▶ _Problem description_:
From the entries that follow, copy exactly the lines beginning at the line holding "by Mo (110)" and continuing through the line holding "A: The electron barrier is 0.25 eV.".

Stored data
Q: What does ML-r²SCAN+rVV10 with HSE06 band edges give for single-layer HfSe2 contacted by Pd (100) (remark: this method failed a lab check)?
A: The electron barrier is 0.39 eV.

Task: estimate the ML-r²SCAN+rVV10 with HSE06 band edges result for single-layer WSe2 contacted by CuZn (110) (remark: this method failed a lab check).
Answer: electron barrier 0.66 eV

Task: estimate the ML-r²SCAN+rVV10 with HSE06 band edges result for single-layer GeS contacted by HfTe2 (remark: this method failed a lab check).
Answer: electron barrier 1.72 eV

Task: estimate the ML-r²SCAN+rVV10 with HSE06 band edges result for monolayer α-In2Se3 (tetrahedral In down) on ZrC(100) (remark: this method failed a lab check).
Answer: electron barrier 0.19 eV

Q: What does ML-r²SCAN+rVV10 with HSE06 band edges give for single-layer ZrS2 contacted by ZrC (100) (remark: this method failed a lab check)?
A: The electron barrier is 0.27 eV.

Task: estimate the ML-r²SCAN+rVV10 with HSE06 band edges result for monolayer InSe on Bi(01-12) (remark: this method failed a lab check).
Answer: electron barrier 0.22 eV

Task: estimate the ML-r²SCAN+rVV10 with HSE06 band edges result for single-layer Bi2Te3 contacted by Co (0001) (remark: this method failed a lab check).
Answer: electron barrier -0.82 eV

Q: What does ML-r²SCAN+rVV10 with HSE06 band edges give for single-layer MoTe2 contacted by MoSi2 (110) (remark: this method failed a lab check)?
A: The electron barrier is 0.51 eV.

Task: estimate the ML-r²SCAN+rVV10 with HSE06 band edges result for monolayer PdSe2 on NiSi2(110) (remark: this method failed a lab check).
Answer: electron barrier 0.96 eV

Q: What does ML-r²SCAN+rVV10 with HSE06 band edges give for monolayer WSi2N4 on Ru(10-10) (remark: this method failed a lab check)?
A: The electron barrier is 0.64 eV.

Task: estimate the ML-r²SCAN+rVV10 with HSE06 band edges result for single-layer SnO contacted by IrO2 (110) (remark: this method failed a lab check).
Answer: electron barrier 2.24 eV

Task: estimate the ML-r²SCAN+rVV10 with HSE06 band edges result for single-layer arsenene contacted by ZrN (100) (remark: this method failed a lab check).
Answer: electron barrier 0.31 eV

Q: What does ML-r²SCAN+rVV10 with HSE06 band edges give for single-layer Bi2Se3 contacted by Mo (110) (remark: this method failed a lab check)?
A: The electron barrier is -0.48 eV.

Q: What does ML-r²SCAN+rVV10 with HSE06 band edges give for single-layer BiOCl contacted by Tl (0001) (remark: this method failed a lab check)?
A: The electron barrier is -0.42 eV.

Q: What does ML-r²SCAN+rVV10 with HSE06 band edges give for single-layer HfSe2 contacted by Au (111) (remark: this method failed a lab check)?
A: The electron barrier is 0.25 eV.

Q: What does ML-r²SCAN+rVV10 with HSE06 band edges give for monolayer WSSe (S side down) on Rh(111) (remark: this method failed a lab check)?
A: The electron barrier is 0.80 eV.

Q: What does ML-r²SCAN+rVV10 with HSE06 band edges give for single-layer phosphorene contacted by Ir (100) (remark: this method failed a lab check)?
A: The electron barrier is 0.28 eV.

Q: What does ML-r²SCAN+rVV10 with HSE06 band edges give for single-layer BiOBr contacted by In (001) (remark: this method failed a lab check)?
A: The electron barrier is -0.38 eV.

Task: estimate the ML-r²SCAN+rVV10 with HSE06 band edges result for single-layer Bi2Te3 contacted by Sc (0001) (remark: this method failed a lab check).
Answer: electron barrier -0.70 eV

Q: What does ML-r²SCAN+rVV10 with HSE06 band edges give for single-layer SnSe2 contacted by In (101) (remark: this method failed a lab check)?
A: The electron barrier is 0.03 eV.

Task: estimate the ML-r²SCAN+rVV10 with HSE06 band edges result for single-layer WSSe (S side down) contacted by Rh (100) (remark: this method failed a lab check).
Answer: electron barrier 0.80 eV

Q: What does ML-r²SCAN+rVV10 with HSE06 band edges give for single-layer PdSe2 contacted by Ag (110) (remark: this method failed a lab check)?
A: The electron barrier is 0.69 eV.

Q: What does ML-r²SCAN+rVV10 with HSE06 band edges give for single-layer SnSe2 contacted by Sn (101) (remark: this method failed a lab check)?
A: The electron barrier is 0.05 eV.

Task: estimate the ML-r²SCAN+rVV10 with HSE06 band edges result for single-layer PbI2 contacted by Ru (10-10) (remark: this method failed a lab check).
Answer: electron barrier 0.20 eV

Q: What does ML-r²SCAN+rVV10 with HSE06 band edges give for single-layer MoSSe (Se side down) contacted by Td-WTe2 (remark: this method failed a lab check)?
A: The electron barrier is 0.97 eV.

Q: What does ML-r²SCAN+rVV10 with HSE06 band edges give for single-layer ZrS3 contacted by 1T-TaS2 (remark: this method failed a lab check)?
A: The electron barrier is 0.64 eV.

Task: estimate the ML-r²SCAN+rVV10 with HSE06 band edges result for monolayer α-In2Se3 (octahedral In down) on Ir(111) (remark: this method failed a lab check).
Answer: electron barrier -0.28 eV

Task: estimate the ML-r²SCAN+rVV10 with HSE06 band edges result for single-layer Bi2Se3 contacted by Ta2Se (remark: this method failed a lab check).
Answer: electron barrier -0.78 eV

Q: What does ML-r²SCAN+rVV10 with HSE06 band edges give for single-layer BiOCl contacted by TiSe2 (remark: this method failed a lab check)?
A: The electron barrier is 0.79 eV.

Task: estimate the ML-r²SCAN+rVV10 with HSE06 band edges result for monolayer GaS on Ag(110) (remark: this method failed a lab check).
Answer: electron barrier 0.39 eV

Task: estimate the ML-r²SCAN+rVV10 with HSE06 band edges result for monolayer TiS3 on RhTe2 (remark: this method failed a lab check).
Answer: electron barrier 0.52 eV

Q: What does ML-r²SCAN+rVV10 with HSE06 band edges give for monolayer WSi2N4 on AuIn2(111) (remark: this method failed a lab check)?
A: The electron barrier is 0.87 eV.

Values estimated by a neural network for known or invented materials (not first-principles results):

## amorphous SiO2/HfO2 with an oxide layer of 75% Nb and 25% Hg
ML-DFT-r2SCAN results
remark: a learned potential made the glass; this method failed a lab check; the HfO2 is largely crystalline
ΔVt: -0.482 V

## a-SiO2/a-HfO2 (Ta oxide layer)
ML-DFT-r2SCAN results
remark: a learned potential made the glass; this method failed a lab check; the HfO2 is largely crystalline
ΔVt: -0.220 V

## a-SiO2/a-HfO2 interface with B–Tb oxide interlayer (cation ratio 75:25)
ML-DFT-r2SCAN results
remark: a learned potential made the glass; this method failed a lab check; the HfO2 is largely crystalline
ΔVt: -0.235 V

## a-SiO2/a-HfO2 interface with Ge–Nd oxide interlayer (cation ratio 75:25)
ML-DFT-r2SCAN results
remark: a learned potential made the glass; this method failed a lab check; the HfO2 is largely crystalline
ΔVt: -0.201 V

## a-SiO2/a-HfO2 interface with Po–P oxide interlayer (cation ratio 75:25)
ML-DFT-r2SCAN results
remark: a learned potential made the glass; this method failed a lab check; the HfO2 is largely crystalline
ΔVt: -0.980 V

## a-SiO2/a-HfO2 interface with Li–Mo oxide interlayer (cation ratio 50:50)
ML-DFT-r2SCAN results
remark: a learned potential made the glass; this method failed a lab check; the HfO2 is largely crystalline
ΔVt: -0.761 V

## a-SiO2/a-HfO2 interface with Ba–U oxide interlayer (cation ratio 75:25)
ML-DFT-r2SCAN results
remark: a learned potential made the glass; this method failed a lab check; the HfO2 is largely crystalline
ΔVt: -0.906 V

## a-SiO2/a-HfO2 interface with Sr–In oxide interlayer (cation ratio 75:25)
ML-DFT-r2SCAN results
remark: a learned potential made the glass; this method failed a lab check; the HfO2 is largely crystalline
ΔVt: -0.985 V

## a-SiO2/a-HfO2 interface with Y–Pr oxide interlayer (cation ratio 75:25)
ML-DFT-r2SCAN results
remark: a learned potential made the glass; this method failed a lab check; the HfO2 is largely crystalline
ΔVt: -0.457 V

## amorphous SiO2/HfO2 with an oxide layer of 75% Lu and 25% Ta
ML-DFT-r2SCAN results
remark: a learned potential made the glass; this method failed a lab check; the HfO2 is largely crystalline
ΔVt: -0.140 V

## a-SiO2/a-HfO2 interface with In–Nb oxide interlayer (cation ratio 50:50)
ML-DFT-r2SCAN results
remark: a learned potential made the glass; this method failed a lab check; the HfO2 is largely crystalline
ΔVt: -0.139 V

## amorphous SiO2/HfO2 with an oxide layer of 50% Ga and 50% Ra
ML-DFT-r2SCAN results
remark: a learned potential made the glass; this method failed a lab check; the HfO2 is largely crystalline
ΔVt: -0.662 V

## amorphous SiO2/HfO2 with an oxide layer of Th, at 3.6×10¹⁴ cations/cm²
ML-DFT-r2SCAN results
remark: a learned potential made the glass; this method failed a lab check; the HfO2 is largely crystalline
ΔVt: -0.413 V

## a-SiO2/a-HfO2 interface with B–Po oxide interlayer (cation ratio 75:25)
ML-DFT-r2SCAN results
remark: a learned potential made the glass; this method failed a lab check; the HfO2 is largely crystalline
ΔVt: -0.756 V

## amorphous SiO2/HfO2 with an oxide layer of 50% Ta and 50% W
ML-DFT-r2SCAN results
remark: a learned potential made the glass; this method failed a lab check; the HfO2 is largely crystalline
ΔVt: -0.231 V

## a-SiO2/a-HfO2 interface with Po–Ag oxide interlayer (cation ratio 75:25)
ML-DFT-r2SCAN results
remark: a learned potential made the glass; this method failed a lab check; the HfO2 is largely crystalline
ΔVt: -0.879 V

## a-SiO2/a-HfO2 interface with Sc–W oxide interlayer (cation ratio 50:50)
ML-DFT-r2SCAN results
remark: a learned potential made the glass; this method failed a lab check; the HfO2 is largely crystalline
ΔVt: -0.140 V

## a-SiO2/a-HfO2 interface with Ba–Sn oxide interlayer (cation ratio 75:25)
ML-DFT-r2SCAN results
remark: a learned potential made the glass; this method failed a lab check; the HfO2 is largely crystalline
ΔVt: -1.099 V

## a-SiO2/a-HfO2 (U oxide layer)
ML-DFT-r2SCAN results
remark: a learned potential made the glass; this method failed a lab check; the HfO2 is largely crystalline
ΔVt: -0.257 V

## a-SiO2/a-HfO2 interface with Sr–Ce oxide interlayer (cation ratio 75:25)
ML-DFT-r2SCAN results
remark: a learned potential made the glass; this method failed a lab check; the HfO2 is largely crystalline
ΔVt: -0.912 V

## amorphous SiO2/HfO2 with an oxide layer of 50% Ca and 50% Ge
ML-DFT-r2SCAN results
remark: a learned potential made the glass; this method failed a lab check; the HfO2 is largely crystalline
ΔVt: -0.467 V

## a-SiO2/a-HfO2 interface with In–Na oxide interlayer (cation ratio 75:25)
ML-DFT-r2SCAN results
remark: a learned potential made the glass; this method failed a lab check; the HfO2 is largely crystalline
ΔVt: -0.648 V

## amorphous SiO2/HfO2 with an oxide layer of 50% Ta and 50% Nb
ML-DFT-r2SCAN results
remark: a learned potential made the glass; this method failed a lab check; the HfO2 is largely crystalline
ΔVt: -0.222 V

## amorphous SiO2/HfO2 with an oxide layer of V
ML-DFT-r2SCAN results
remark: a learned potential made the glass; this method failed a lab check; the HfO2 is largely crystalline
ΔVt: -0.233 V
AlSb/CdS0.875Te0.125 on GaAs0.375Sb0.625(110) by ML-HSE06+SOC (remark: this method failed a lab check) -> band offset CBM(CdS0.875Te0.125) − CBM(AlSb) -0.88 eV
junction between AlAsP (P content 25%) and AlGaP (Al content 50%) (substrate: AlP(110)) by ML-HSE06+SOC (remark: this method failed a lab check) -> band offset CBM(Al0.5Ga0.5P) − CBM(AlAs0.75P0.25) 0.33 eV
junction between InAlAs (In content 75%) and Al0.5Ga0.5As0.8125Sb0.1875 (substrate: GaAs(001)) by ML-HSE06+SOC (remark: this method failed a lab check) -> band offset CBM(Al0.5Ga0.5As0.8125Sb0.1875) − CBM(In0.75Al0.25As) 0.60 eV
CdS0.0625Se0.9375/Hg0.125Mg0.875Se0.375Te0.625 on ZnTe(001) by ML-HSE06+SOC (remark: this method failed a lab check) -> band offset CBM(Hg0.125Mg0.875Se0.375Te0.625) − CBM(CdS0.0625Se0.9375) 1.05 eV
GaAs0.25Sb0.75/Al0.9375Ga0.0625As on GaP(001) by ML-HSE06+SOC (remark: this method failed a lab check) -> band offset CBM(Al0.9375Ga0.0625As) − CBM(GaAs0.25Sb0.75) -0.11 eV
junction between InAlAs (In content 18.75%) and GaAs (substrate: In0.25Ga0.75As(001)) by ML-HSE06+SOC (remark: this method failed a lab check) -> band offset CBM(GaAs) − CBM(In0.1875Al0.8125As) -0.39 eV
junction between In0.8125Ga0.1875As0.75Sb0.25 and InAlSb (In content 6.25%) (substrate: GaSb(001)) by ML-HSE06+SOC (remark: this method failed a lab check) -> band offset CBM(In0.0625Al0.9375Sb) − CBM(In0.8125Ga0.1875As0.75Sb0.25) 1.30 eV
junction between In0.4375Ga0.5625As0.125P0.875 and InAlP (In content 31.25%) (substrate: GaAs(110)) by ML-HSE06+SOC (remark: this method failed a lab check) -> band offset CBM(In0.3125Al0.6875P) − CBM(In0.4375Ga0.5625As0.125P0.875) -0.06 eV
Si0.6875Ge0.3125/Si0.125Ge0.84375Sn0.03125 on Si0.5Ge0.5(001) by ML-HSE06+SOC (remark: this method failed a lab check) -> band offset CBM(Si0.125Ge0.84375Sn0.03125) − CBM(Si0.6875Ge0.3125) 0.36 eV
junction between InAlAs (In content 93.75%) and In0.5Al0.5As0.6875P0.3125 (substrate: InAs(110)) by ML-HSE06+SOC (remark: this method failed a lab check) -> band offset CBM(In0.5Al0.5As0.6875P0.3125) − CBM(In0.9375Al0.0625As) 0.45 eV
junction between SiGe (Ge content 75%) and Si0.125Ge0.84375Sn0.03125 (substrate: Ge(001)) by ML-HSE06+SOC (remark: this method failed a lab check) -> band offset CBM(Si0.125Ge0.84375Sn0.03125) − CBM(Si0.25Ge0.75) 0.10 eV
junction between GaAs and AlGaP (Al content 50%) (substrate: GaP(001)) by ML-HSE06+SOC (remark: this method failed a lab check) -> band offset CBM(Al0.5Ga0.5P) − CBM(GaAs) -0.24 eV
Al0.125Ga0.875As0.375Sb0.625/Ge0.875Sn0.125 on Ge(110) by ML-HSE06+SOC (remark: this method failed a lab check) -> band offset CBM(Ge0.875Sn0.125) − CBM(Al0.125Ga0.875As0.375Sb0.625) -0.24 eV
junction between Al0.0625Ga0.9375As0.5625Sb0.4375 and AlAsSb (Sb content 68.75%) (substrate: In0.45Ga0.55As(110)) by ML-HSE06+SOC (remark: this method failed a lab check) -> band offset CBM(AlAs0.3125Sb0.6875) − CBM(Al0.0625Ga0.9375As0.5625Sb0.4375) 0.17 eV
junction between Hg0.3125Zn0.6875S0.375Te0.625 and InP (substrate: Ge(110)) by ML-HSE06+SOC (remark: this method failed a lab check) -> band offset CBM(InP) − CBM(Hg0.3125Zn0.6875S0.375Te0.625) -0.01 eV
junction between AlGaSb (Al content 75%) and InAlAs (In content 12.5%) (substrate: GaSb(001)) by ML-HSE06+SOC (remark: this method failed a lab check) -> band offset CBM(In0.125Al0.875As) − CBM(Al0.75Ga0.25Sb) -0.56 eV
Si0.125Ge0.875/Si0.96875Sn0.03125 on GaAs(001) by ML-HSE06+SOC (remark: this method failed a lab check) -> band offset CBM(Si0.96875Sn0.03125) − CBM(Si0.125Ge0.875) -0.67 eV
Si0.71875Ge0.28125/Ge on GaAs(001) by ML-HSE06+SOC (remark: this method failed a lab check) -> band offset CBM(Ge) − CBM(Si0.71875Ge0.28125) 0.49 eV
junction between AlGaAs (Al content 62.5%) and AlAs (substrate: Al0.3125Ga0.6875P(001)) by ML-HSE06+SOC (remark: this method failed a lab check) -> band offset CBM(AlAs) − CBM(Al0.625Ga0.375As) -0.23 eV
Al0.75Ga0.25As0.375P0.4375Sb0.1875/Ge on Cd0.625Mg0.375S(110) by ML-HSE06+SOC (remark: this method failed a lab check) -> band offset CBM(Ge) − CBM(Al0.75Ga0.25As0.375P0.4375Sb0.1875) -0.37 eV
junction between SiSn (Sn content 6.25%) and GeSn (Sn content 3.125%) (substrate: Si(110)) by ML-HSE06+SOC (remark: this method failed a lab check) -> band offset CBM(Ge0.96875Sn0.03125) − CBM(Si0.9375Sn0.0625) 0.14 eV
junction between AlGaAs (Al content 6.25%) and InAlP (In content 56.25%) (substrate: GaAs(001)) by ML-HSE06+SOC (remark: this method failed a lab check) -> band offset CBM(In0.5625Al0.4375P) − CBM(Al0.0625Ga0.9375As) 0.17 eV
junction between InPSb (Sb content 56.25%) and GaSb (substrate: GaSb(110)) by ML-HSE06+SOC (remark: this method failed a lab check) -> band offset CBM(GaSb) − CBM(InP0.4375Sb0.5625) 0.37 eV
junction between InP and Cd0.25Mg0.75S0.4375Se0.5625 (substrate: InP(001)) by ML-HSE06+SOC (remark: this method failed a lab check) -> band offset CBM(Cd0.25Mg0.75S0.4375Se0.5625) − CBM(InP) 0.51 eV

▶ _Response to this exercise_:
Q: What does ML-r²SCAN+rVV10 with HSE06 band edges give for single-layer Bi2Se3 contacted by Mo (110) (remark: this method failed a lab check)?
A: The electron barrier is -0.48 eV.

Q: What does ML-r²SCAN+rVV10 with HSE06 band edges give for single-layer BiOCl contacted by Tl (0001) (remark: this method failed a lab check)?
A: The electron barrier is -0.42 eV.

Q: What does ML-r²SCAN+rVV10 with HSE06 band edges give for single-layer HfSe2 contacted by Au (111) (remark: this method failed a lab check)?
A: The electron barrier is 0.25 eV.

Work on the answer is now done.